■ EXERCISE INSTRUCTIONS
With spelling and spacing unchanged, write out each line of the material.
Top of RECORDS FOR THE EXERCISE
{"compound": "HfTa₂Mn₃", "space_group": "P4/mmm", "method": "DFT-PBEsol", "density of states within about 0.2 eV of the Fermi energy [states/eV per atom]": 0.729, "spin polarisation in the vicinity of the Fermi level [%]": -10.78, "GH [GPa]": 97.39, "Young's modulus E in the Hill approximation [GPa]": 255.5, "elastic constant C11 [GPa]": 431.2, "elastic constant C12 [GPa]": 130.4}
{"compound": "LaPtPdIn (112̄0) surface", "space_group": "P6̄m2", "system": "film 11.5 angstroms in thickness", "method": "HSE03", "remark": "doubtful", "density of states within about 0.2 eV of the Fermi energy [states/eV per atom]": 0.433}
{"compound": "Ta₂Mo (110) surface", "space_group": "I4/mmm", "system": "film 6.8 angstroms in thickness", "method": "DFT-PBEsol", "density of states within about 0.2 eV of the Fermi energy [states/eV per atom]": 1.031}
{"compound": "Pt8Ag", "space_group": "P-31m", "system": "(0001) surface, 13.6 Å film", "method": "r2SCAN+SOC", "remark": "doubtful", "density of states within about 0.2 eV of the Fermi energy [states/eV per atom]": 1.404}
{"compound": "Zr₄Ag₃ (100) surface", "space_group": "I4/mmm", "system": "film 5.0 angstroms in thickness", "method": "r2SCAN+SOC", "density of states within about 0.2 eV of the Fermi energy [states/eV per atom]": 1.208}
{"compound": "Sc₂CoSi₂ (010) surface", "space_group": "C2/m", "system": "film 7.8 angstroms in thickness", "method": "DFT-HSE06", "density of states within about 0.2 eV of the Fermi energy [states/eV per atom]": 0.448}
{"compound": "Cr₂CoGe (110) surface", "space_group": "F4̄3m", "system": "film 6.0 angstroms in thickness", "method": "DFT-PBEsol", "remark": "doubtful", "density of states within about 0.2 eV of the Fermi energy [states/eV per atom]": 1.125, "maximum atom-resolved spin moment [μB]": 2.380}
{"compound": "Zr₂Ge (101̄0) surface", "space_group": "P6̄2m", "system": "film 19.2 angstroms in thickness", "method": "optB86b-vdW", "density of states within about 0.2 eV of the Fermi energy [states/eV per atom]": 0.854}
{"compound": "CrSi", "space_group": "P4/nmm", "system": "(110) surface, 10.6 Å film", "method": "DFT-PBEsol", "density of states within about 0.2 eV of the Fermi energy [states/eV per atom]": 0.586}
{"compound": "L12 Pt3Sn", "space_group": "Pm-3m", "system": "(311) surface, 6.0 Å film", "method": "r2SCAN+D3(BJ)-ATM+SOC", "density of states within about 0.2 eV of the Fermi energy [states/eV per atom]": 0.659}
{"compound": "B2 PtAl", "space_group": "Pm3̄m", "method": "vdW-DF-cx", "density of states within about 0.2 eV of the Fermi energy [states/eV per atom]": 0.338, "average electron speed at the Fermi level [10⁵ m/s]": 9.224}
{"compound": "Au₂Cu", "space_group": "I4/mmm", "method": "TASK", "density of states within about 0.2 eV of the Fermi energy [states/eV per atom]": 0.242, "average electron speed at the Fermi level [10⁵ m/s]": 11.60}
{"compound": "Zr₃TaTe₈", "space_group": "R3̄m", "system": "2D slab, 2-layer-thick film", "method": "DFT (LDA)", "remark": "doubtful", "density of states within about 0.2 eV of the Fermi energy [states/eV per atom]": 0.390}
{"compound": "MoPt (101) surface", "space_group": "P4/mmm", "system": "film 9.0 angstroms in thickness", "method": "LDA (VWN)", "density of states within about 0.2 eV of the Fermi energy [states/eV per atom]": 1.010}
{"compound": "TiFeCoGa (110) surface", "space_group": "F4̄3m", "system": "film 8.1 angstroms in thickness", "method": "DFT (LDA)", "density of states within about 0.2 eV of the Fermi energy [states/eV per atom]": 0.923, "maximum atom-resolved spin moment [μB]": 0.000}
{"compound": "Heusler TiCo₂Al (110) surface", "space_group": "Fm3̄m", "system": "film 8.1 angstroms in thickness", "method": "DFT (LDA)", "density of states within about 0.2 eV of the Fermi energy [states/eV per atom]": 0.807, "maximum atom-resolved spin moment [μB]": 0.000}
{"compound": "Ti4RhAg", "system": "(110) film, about 8 Å thick, with Ir for the outermost Rh", "method": "DFT-r2SCAN", "density of states within about 0.2 eV of the Fermi energy [states/eV per atom]": 0.835, "spin polarisation in the vicinity of the Fermi level [%]": 3.98, "maximum atom-resolved spin moment [μB]": 1.190}
{"compound": "V3B3C", "space_group": "Cmcm", "system": "(001) surface, 7.4 Å film", "method": "r2SCAN+D3(BJ)", "density of states within about 0.2 eV of the Fermi energy [states/eV per atom]": 0.510}
{"compound": "MnFe₄ (001) surface", "space_group": "I4/mmm", "system": "film 21.0 angstroms in thickness", "method": "DFT-PBEsol", "density of states within about 0.2 eV of the Fermi energy [states/eV per atom]": 1.222, "spin polarisation in the vicinity of the Fermi level [%]": 24.19, "maximum atom-resolved spin moment [μB]": 2.865}
{"compound": "WFe₂Ni (100) surface", "space_group": "I4̄m2", "system": "film 3.6 angstroms in thickness", "method": "optB86b-vdW", "density of states within about 0.2 eV of the Fermi energy [states/eV per atom]": 1.460, "spin polarisation in the vicinity of the Fermi level [%]": -41.31, "maximum atom-resolved spin moment [μB]": 2.666}
{"compound": "Y₃Ru₂Ni (101) surface", "space_group": "P4/mmm", "system": "film 9.6 angstroms in thickness", "method": "DFT-r2SCAN", "density of states within about 0.2 eV of the Fermi energy [states/eV per atom]": 0.626}
{"compound": "neptunium diarsenide", "space_group": "P4/nmm", "method": "DFT-PBEsol", "density of states within about 0.2 eV of the Fermi energy [states/eV per atom]": 2.205, "spin polarisation in the vicinity of the Fermi level [%]": 84.96, "maximum atom-resolved spin moment [μB]": 2.850, "measured": "ordered moment = 1.45 μB (ZrSiS type, for Np)"}
{"compound": "V₂MoMn", "system": "(110) surface slab, around 8 angstroms thick, outermost manganese swapped out for cobalt", "method": "DFT-r2SCAN", "remark": "doubtful", "density of states within about 0.2 eV of the Fermi energy [states/eV per atom]": 0.932}
{"compound": "molybdenum diarsenide (010) surface", "space_group": "C2/m", "system": "film 4.9 angstroms in thickness", "method": "DFT-PBEsol", "density of states within about 0.2 eV of the Fermi energy [states/eV per atom]": 0.675}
Bottom of RECORDS FOR THE EXERCISE
■ RESPONSE AREA
{"compound": "HfTa₂Mn₃", "space_group": "P4/mmm", "method": "DFT-PBEsol", "density of states within about 0.2 eV of the Fermi energy [states/eV per atom]": 0.729, "spin polarisation in the vicinity of the Fermi level [%]": -10.78, "GH [GPa]": 97.39, "Young's modulus E in the Hill approximation [GPa]": 255.5, "elastic constant C11 [GPa]": 431.2, "elastic constant C12 [GPa]": 130.4}
{"compound": "LaPtPdIn (112̄0) surface", "space_group": "P6̄m2", "system": "film 11.5 angstroms in thickness", "method": "HSE03", "remark": "doubtful", "density of states within about 0.2 eV of the Fermi energy [states/eV per atom]": 0.433}
{"compound": "Ta₂Mo (110) surface", "space_group": "I4/mmm", "system": "film 6.8 angstroms in thickness", "method": "DFT-PBEsol", "density of states within about 0.2 eV of the Fermi energy [states/eV per atom]": 1.031}
{"compound": "Pt8Ag", "space_group": "P-31m", "system": "(0001) surface, 13.6 Å film", "method": "r2SCAN+SOC", "remark": "doubtful", "density of states within about 0.2 eV of the Fermi energy [states/eV per atom]": 1.404}
{"compound": "Zr₄Ag₃ (100) surface", "space_group": "I4/mmm", "system": "film 5.0 angstroms in thickness", "method": "r2SCAN+SOC", "density of states within about 0.2 eV of the Fermi energy [states/eV per atom]": 1.208}
{"compound": "Sc₂CoSi₂ (010) surface", "space_group": "C2/m", "system": "film 7.8 angstroms in thickness", "method": "DFT-HSE06", "density of states within about 0.2 eV of the Fermi energy [states/eV per atom]": 0.448}
{"compound": "Cr₂CoGe (110) surface", "space_group": "F4̄3m", "system": "film 6.0 angstroms in thickness", "method": "DFT-PBEsol", "remark": "doubtful", "density of states within about 0.2 eV of the Fermi energy [states/eV per atom]": 1.125, "maximum atom-resolved spin moment [μB]": 2.380}
{"compound": "Zr₂Ge (101̄0) surface", "space_group": "P6̄2m", "system": "film 19.2 angstroms in thickness", "method": "optB86b-vdW", "density of states within about 0.2 eV of the Fermi energy [states/eV per atom]": 0.854}
{"compound": "CrSi", "space_group": "P4/nmm", "system": "(110) surface, 10.6 Å film", "method": "DFT-PBEsol", "density of states within about 0.2 eV of the Fermi energy [states/eV per atom]": 0.586}
{"compound": "L12 Pt3Sn", "space_group": "Pm-3m", "system": "(311) surface, 6.0 Å film", "method": "r2SCAN+D3(BJ)-ATM+SOC", "density of states within about 0.2 eV of the Fermi energy [states/eV per atom]": 0.659}
{"compound": "B2 PtAl", "space_group": "Pm3̄m", "method": "vdW-DF-cx", "density of states within about 0.2 eV of the Fermi energy [states/eV per atom]": 0.338, "average electron speed at the Fermi level [10⁵ m/s]": 9.224}
{"compound": "Au₂Cu", "space_group": "I4/mmm", "method": "TASK", "density of states within about 0.2 eV of the Fermi energy [states/eV per atom]": 0.242, "average electron speed at the Fermi level [10⁵ m/s]": 11.60}
{"compound": "Zr₃TaTe₈", "space_group": "R3̄m", "system": "2D slab, 2-layer-thick film", "method": "DFT (LDA)", "remark": "doubtful", "density of states within about 0.2 eV of the Fermi energy [states/eV per atom]": 0.390}
{"compound": "MoPt (101) surface", "space_group": "P4/mmm", "system": "film 9.0 angstroms in thickness", "method": "LDA (VWN)", "density of states within about 0.2 eV of the Fermi energy [states/eV per atom]": 1.010}
{"compound": "TiFeCoGa (110) surface", "space_group": "F4̄3m", "system": "film 8.1 angstroms in thickness", "method": "DFT (LDA)", "density of states within about 0.2 eV of the Fermi energy [states/eV per atom]": 0.923, "maximum atom-resolved spin moment [μB]": 0.000}
{"compound": "Heusler TiCo₂Al (110) surface", "space_group": "Fm3̄m", "system": "film 8.1 angstroms in thickness", "method": "DFT (LDA)", "density of states within about 0.2 eV of the Fermi energy [states/eV per atom]": 0.807, "maximum atom-resolved spin moment [μB]": 0.000}
{"compound": "Ti4RhAg", "system": "(110) film, about 8 Å thick, with Ir for the outermost Rh", "method": "DFT-r2SCAN", "density of states within about 0.2 eV of the Fermi energy [states/eV per atom]": 0.835, "spin polarisation in the vicinity of the Fermi level [%]": 3.98, "maximum atom-resolved spin moment [μB]": 1.190}
{"compound": "V3B3C", "space_group": "Cmcm", "system": "(001) surface, 7.4 Å film", "method": "r2SCAN+D3(BJ)", "density of states within about 0.2 eV of the Fermi energy [states/eV per atom]": 0.510}
{"compound": "MnFe₄ (001) surface", "space_group": "I4/mmm", "system": "film 21.0 angstroms in thickness", "method": "DFT-PBEsol", "density of states within about 0.2 eV of the Fermi energy [states/eV per atom]": 1.222, "spin polarisation in the vicinity of the Fermi level [%]": 24.19, "maximum atom-resolved spin moment [μB]": 2.865}
{"compound": "WFe₂Ni (100) surface", "space_group": "I4̄m2", "system": "film 3.6 angstroms in thickness", "method": "optB86b-vdW", "density of states within about 0.2 eV of the Fermi energy [states/eV per atom]": 1.460, "spin polarisation in the vicinity of the Fermi level [%]": -41.31, "maximum atom-resolved spin moment [μB]": 2.666}
{"compound": "Y₃Ru₂Ni (101) surface", "space_group": "P4/mmm", "system": "film 9.6 angstroms in thickness", "method": "DFT-r2SCAN", "density of states within about 0.2 eV of the Fermi energy [states/eV per atom]": 0.626}
{"compound": "neptunium diarsenide", "space_group": "P4/nmm", "method": "DFT-PBEsol", "density of states within about 0.2 eV of the Fermi energy [states/eV per atom]": 2.205, "spin polarisation in the vicinity of the Fermi level [%]": 84.96, "maximum atom-resolved spin moment [μB]": 2.850, "measured": "ordered moment = 1.45 μB (ZrSiS type, for Np)"}
{"compound": "V₂MoMn", "system": "(110) surface slab, around 8 angstroms thick, outermost manganese swapped out for cobalt", "method": "DFT-r2SCAN", "remark": "doubtful", "density of states within about 0.2 eV of the Fermi energy [states/eV per atom]": 0.932}
{"compound": "molybdenum diarsenide (010) surface", "space_group": "C2/m", "system": "film 4.9 angstroms in thickness", "method": "DFT-PBEsol", "density of states within about 0.2 eV of the Fermi energy [states/eV per atom]": 0.675}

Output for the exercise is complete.